EXERCISE DETAILS:
Print all the entries exactly.

DATA IN THIS EXERCISE Block Start

a shorted capacitor of polar (Pca21) Hf0.5Zr0.5O2 (001) between Ir(110) electrodes, 8 cation planes thick, ordered alloy, fcc Ir strained to fit the film, abrupt single-domain model, polarization counted from cubic fluorite, polarized from bottom to top, with one O moved from the film's outermost layer into the electrode at the top interface, one per 79 Å², neutral cell, planes counted from the interface that the polarization points away from by r2SCAN+rVV10 (remark: not checked against measurements; an electrode reconstructed; the defect is spread over several sites) => energy shift of the bands in cation layer 7 upon defect formation (EF set to zero) -0.09 eV, energy shift of the bands in cation layer 8 upon defect formation (EF set to zero) -0.05 eV
a shorted capacitor of polar (Pca21) Hf0.5Zr0.5O2 (001) between Ti-ended TiN(111) electrodes, 8 cation planes thick, ordered alloy, rock-salt TiN strained to fit the film, abrupt single-domain model, polarization counted from cubic fluorite, polarized from bottom to top, with one O vacancy between cation planes 5 and 6 from the bottom, on a site that is fourfold in the bulk, one per 79 Å², neutral cell, planes counted from the interface that the polarization points away from by r2SCAN+rVV10 (remark: not checked against measurements; the film became distorted at an interface) => energy shift of the bands in cation layer 7 upon defect formation (EF set to zero) -0.01 eV, energy shift of the bands in cation layer 8 upon defect formation (EF set to zero) -0.01 eV
a shorted capacitor of polar (Pca21) Hf0.5Zr0.5O2 (001) between Si-ended MoSi2(001) electrodes, 8 cation planes thick, ordered alloy, tetragonal MoSi2 strained to fit the film, abrupt single-domain model, polarization counted from cubic fluorite, polarized from bottom to top, with one O vacancy in the outermost layer at the bottom interface, one per 53 Å², neutral cell, planes counted from the interface that the polarization points away from by r2SCAN+rVV10 (remark: not checked against measurements) => energy shift of the bands in cation layer 7 upon defect formation (EF set to zero) -0.03 eV, energy shift of the bands in cation layer 8 upon defect formation (EF set to zero) -0.01 eV
a shorted capacitor of polar (Pca21) Hf0.5Zr0.5O2 (001) between Mo(110) electrodes, 8 cation planes thick, ordered alloy, bcc Mo strained to fit the film, abrupt single-domain model, polarization counted from cubic fluorite, polarized from bottom to top, with one O vacancy between cation planes 3 and 4 from the bottom, on a site that is threefold in the bulk, one per 79 Å², neutral cell, planes counted from the interface that the polarization points away from by r2SCAN+rVV10 (remark: not checked against measurements; the defect is spread over several sites) => energy shift of the bands in cation layer 7 upon defect formation (EF set to zero) -0.03 eV, energy shift of the bands in cation layer 8 upon defect formation (EF set to zero) 0.02 eV
a shorted capacitor of polar (Pca21) Hf0.5Zr0.5O2 (001) between RuAl(110) electrodes, 8 cation planes thick, ordered alloy, CsCl-type RuAl strained to fit the film, abrupt single-domain model, polarization counted from cubic fluorite, polarized from bottom to top, with one O vacancy in the outermost layer at the top interface, one per 79 Å², neutral cell, planes counted from the interface that the polarization points away from by r2SCAN+rVV10 (remark: not checked against measurements) => energy shift of the bands in cation layer 7 upon defect formation (EF set to zero) -0.07 eV, energy shift of the bands in cation layer 8 upon defect formation (EF set to zero) 0.04 eV
shorted metal-insulator-metal capacitor with MoSi2(110) electrodes and a wurtzite AlN(0001) dielectric, 8 cation planes thick, tetragonal MoSi2 strained to fit the film, abrupt single-domain model, polarized from bottom to top, with one N moved from the film's outermost layer into the electrode at the bottom interface, one per 75 Å², neutral cell, planes counted from the interface that the polarization points away from by r2SCAN+rVV10 (remark: not checked against measurements; an electrode reconstructed) => energy shift of the bands in cation layer 7 upon defect formation (EF set to zero) -0.02 eV, energy shift of the bands in cation layer 8 upon defect formation (EF set to zero) 0.01 eV
a shorted capacitor of wurtzite Al0.67Sc0.33N (0001) between Si-ended NiSi2(111) electrodes, 8 cation planes thick, ordered alloy with zigzag chains of the rarer cation, fluorite-type NiSi2 strained to fit the film, abrupt single-domain model, polarized from bottom to top, with one N moved from the film's outermost layer into the electrode at the bottom interface, one per 83 Å², neutral cell, planes counted from the interface that the polarization points away from by r2SCAN+rVV10 (remark: not checked against measurements; an electrode reconstructed; the defect is spread over several sites) => energy shift of the bands in cation layer 7 upon defect formation (EF set to zero) -0.02 eV, energy shift of the bands in cation layer 8 upon defect formation (EF set to zero) -0.01 eV
short-circuited CoSi2(001)/Hf0.5Zr0.5O2(001)/CoSi2(001) capacitor with a ferroelectric Pca2_1 film and Co-terminated electrodes, 8 cation planes thick, ordered alloy, fluorite-type CoSi2 strained to fit the film, abrupt single-domain model, polarization counted from cubic fluorite, polarized from bottom to top, with one O moved from the film's outermost layer into the electrode at the top interface, one per 53 Å², neutral cell, planes counted from the interface that the polarization points away from by r2SCAN+rVV10 (remark: not checked against measurements; the electrode is strained by up to 5.1%) => energy shift of the bands in cation layer 7 upon defect formation (EF set to zero) -0.18 eV, energy shift of the bands in cation layer 8 upon defect formation (EF set to zero) -0.05 eV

DATA IN THIS EXERCISE Block End

WRITTEN SOLUTION:
a shorted capacitor of polar (Pca21) Hf0.5Zr0.5O2 (001) between Ir(110) electrodes, 8 cation planes thick, ordered alloy, fcc Ir strained to fit the film, abrupt single-domain model, polarization counted from cubic fluorite, polarized from bottom to top, with one O moved from the film's outermost layer into the electrode at the top interface, one per 79 Å², neutral cell, planes counted from the interface that the polarization points away from by r2SCAN+rVV10 (remark: not checked against measurements; an electrode reconstructed; the defect is spread over several sites) => energy shift of the bands in cation layer 7 upon defect formation (EF set to zero) -0.09 eV, energy shift of the bands in cation layer 8 upon defect formation (EF set to zero) -0.05 eV
a shorted capacitor of polar (Pca21) Hf0.5Zr0.5O2 (001) between Ti-ended TiN(111) electrodes, 8 cation planes thick, ordered alloy, rock-salt TiN strained to fit the film, abrupt single-domain model, polarization counted from cubic fluorite, polarized from bottom to top, with one O vacancy between cation planes 5 and 6 from the bottom, on a site that is fourfold in the bulk, one per 79 Å², neutral cell, planes counted from the interface that the polarization points away from by r2SCAN+rVV10 (remark: not checked against measurements; the film became distorted at an interface) => energy shift of the bands in cation layer 7 upon defect formation (EF set to zero) -0.01 eV, energy shift of the bands in cation layer 8 upon defect formation (EF set to zero) -0.01 eV
a shorted capacitor of polar (Pca21) Hf0.5Zr0.5O2 (001) between Si-ended MoSi2(001) electrodes, 8 cation planes thick, ordered alloy, tetragonal MoSi2 strained to fit the film, abrupt single-domain model, polarization counted from cubic fluorite, polarized from bottom to top, with one O vacancy in the outermost layer at the bottom interface, one per 53 Å², neutral cell, planes counted from the interface that the polarization points away from by r2SCAN+rVV10 (remark: not checked against measurements) => energy shift of the bands in cation layer 7 upon defect formation (EF set to zero) -0.03 eV, energy shift of the bands in cation layer 8 upon defect formation (EF set to zero) -0.01 eV
a shorted capacitor of polar (Pca21) Hf0.5Zr0.5O2 (001) between Mo(110) electrodes, 8 cation planes thick, ordered alloy, bcc Mo strained to fit the film, abrupt single-domain model, polarization counted from cubic fluorite, polarized from bottom to top, with one O vacancy between cation planes 3 and 4 from the bottom, on a site that is threefold in the bulk, one per 79 Å², neutral cell, planes counted from the interface that the polarization points away from by r2SCAN+rVV10 (remark: not checked against measurements; the defect is spread over several sites) => energy shift of the bands in cation layer 7 upon defect formation (EF set to zero) -0.03 eV, energy shift of the bands in cation layer 8 upon defect formation (EF set to zero) 0.02 eV
a shorted capacitor of polar (Pca21) Hf0.5Zr0.5O2 (001) between RuAl(110) electrodes, 8 cation planes thick, ordered alloy, CsCl-type RuAl strained to fit the film, abrupt single-domain model, polarization counted from cubic fluorite, polarized from bottom to top, with one O vacancy in the outermost layer at the top interface, one per 79 Å², neutral cell, planes counted from the interface that the polarization points away from by r2SCAN+rVV10 (remark: not checked against measurements) => energy shift of the bands in cation layer 7 upon defect formation (EF set to zero) -0.07 eV, energy shift of the bands in cation layer 8 upon defect formation (EF set to zero) 0.04 eV
shorted metal-insulator-metal capacitor with MoSi2(110) electrodes and a wurtzite AlN(0001) dielectric, 8 cation planes thick, tetragonal MoSi2 strained to fit the film, abrupt single-domain model, polarized from bottom to top, with one N moved from the film's outermost layer into the electrode at the bottom interface, one per 75 Å², neutral cell, planes counted from the interface that the polarization points away from by r2SCAN+rVV10 (remark: not checked against measurements; an electrode reconstructed) => energy shift of the bands in cation layer 7 upon defect formation (EF set to zero) -0.02 eV, energy shift of the bands in cation layer 8 upon defect formation (EF set to zero) 0.01 eV
a shorted capacitor of wurtzite Al0.67Sc0.33N (0001) between Si-ended NiSi2(111) electrodes, 8 cation planes thick, ordered alloy with zigzag chains of the rarer cation, fluorite-type NiSi2 strained to fit the film, abrupt single-domain model, polarized from bottom to top, with one N moved from the film's outermost layer into the electrode at the bottom interface, one per 83 Å², neutral cell, planes counted from the interface that the polarization points away from by r2SCAN+rVV10 (remark: not checked against measurements; an electrode reconstructed; the defect is spread over several sites) => energy shift of the bands in cation layer 7 upon defect formation (EF set to zero) -0.02 eV, energy shift of the bands in cation layer 8 upon defect formation (EF set to zero) -0.01 eV
short-circuited CoSi2(001)/Hf0.5Zr0.5O2(001)/CoSi2(001) capacitor with a ferroelectric Pca2_1 film and Co-terminated electrodes, 8 cation planes thick, ordered alloy, fluorite-type CoSi2 strained to fit the film, abrupt single-domain model, polarization counted from cubic fluorite, polarized from bottom to top, with one O moved from the film's outermost layer into the electrode at the top interface, one per 53 Å², neutral cell, planes counted from the interface that the polarization points away from by r2SCAN+rVV10 (remark: not checked against measurements; the electrode is strained by up to 5.1%) => energy shift of the bands in cation layer 7 upon defect formation (EF set to zero) -0.18 eV, energy shift of the bands in cation layer 8 upon defect formation (EF set to zero) -0.05 eV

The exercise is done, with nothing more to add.